**About this exercise:**
Exactly reproduce the lines from the one holding "extra K atom" through the final line of the listing below, with both ends included and nothing else.

***** Data to examine *****

* lithium orthoniobate (Pmn21), neutral antisite Li on the Nb sublattice, 32-atom supercell: r2SCAN0 computed HOMO-LUMO gap 4.392 eV, net spin magnetization integrated over the cell 4 μ_B, maximum site-projected spin moment 0.921 μ_B
* Hg3STe2 (C2): GGA-PBEsol E_form -0.12 eV/atom
* Co2IrW (Cmcm), (001) surface plane, 8.3 Å thick film: HSE (remark: doubtful) work function φ 4.92 eV
* AgLaMgCa (P4mm), (110) surface plane, 10.6 Å thick film: r²SCAN mean NN distance 3.168 Å, slab thickness between the outermost nuclei 8.259 Å, closest atom–atom distance 3.058 Å
* zircon-type lutetium orthovanadate (I41/amd), P-on-O substitution, 4.17% P substitution: DD-r2SCANH computed max. energy gap near EF 2.465 eV, computed HOMO-LUMO gap 2.465 eV, net spin magnetization integrated over the cell 1 μ_B, maximum site-projected spin moment 0.388 μ_B; vs experiment: undoped LuVO4 (I41/amd): band gap 3.8 eV (single crystal)
* GaIrFe (P-62m): GGA-PBEsol net spin moment 0.99 Bohr magnetons per atom
* Ga2AgPt2 (P4/mbm), neutral antisite Pt on the Ag sublattice, supercell size: 30 atoms, reference: pure elements: r²SCAN formation energy E_f -0.04 eV
* Ga3Ag4MgSr2 (P-4m2), neutral antisite Mg on the Ag sublattice (site 1 of 3), 30-atom supercell: r2SCAN-L electronic density of states near the Fermi level (within about 0.4 eV) 0.517 states/eV per atom
* Co3IrRu (Imm2), (010) surface plane, 3.5 Å thick film: SevenNet-0 (machine-learned potential) surface energy 2.05 J m⁻²
* MoPd2 (Immm): r²SCAN V/N 14.9 A^3/atom
* Ag2Au3 (P4/m), (110) surface plane, 4.5 Å thick film: DFT-LDA electronic density of states near the Fermi level (within about 0.2 eV) 0.227 states/eV per atom
* NiPt5Fe6 (Immm): PET-OMat-S (machine-learned potential) GH 84.69 GPa, E_Hill 220.0 GPa, Hill-averaged Poisson ratio 0.299, longitudinal sound speed in the polycrystalline material 4.596 km s⁻¹, transverse sound velocity vt of the polycrystalline aggregate 2.462 km s⁻¹, θD from elastic constants 343.3 K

Computed values

Compound	System	Method	Remark	Result
extra K atom in amorphous sp²-bonded BN	E_F at midgap	PBEsol on r2SCAN geometries	not checked against measurements; the glass is a bond-switching model; the guest binds to a flaw of the glass in some cells; this method may prefer other sites	most stable charge state 1 e
gas-phase dissociation AuMe2(PMe3) → AuMe2 + PMe3	-	PBE0-D3(BJ)//ωB97X-D3(BJ)	not checked against measurements	bond dissociation energy at 0 K 1.18 eV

*****

**Output for this task:**
extra K atom in amorphous sp²-bonded BN	E_F at midgap	PBEsol on r2SCAN geometries	not checked against measurements; the glass is a bond-switching model; the guest binds to a flaw of the glass in some cells; this method may prefer other sites	most stable charge state 1 e
gas-phase dissociation AuMe2(PMe3) → AuMe2 + PMe3	-	PBE0-D3(BJ)//ωB97X-D3(BJ)	not checked against measurements	bond dissociation energy at 0 K 1.18 eV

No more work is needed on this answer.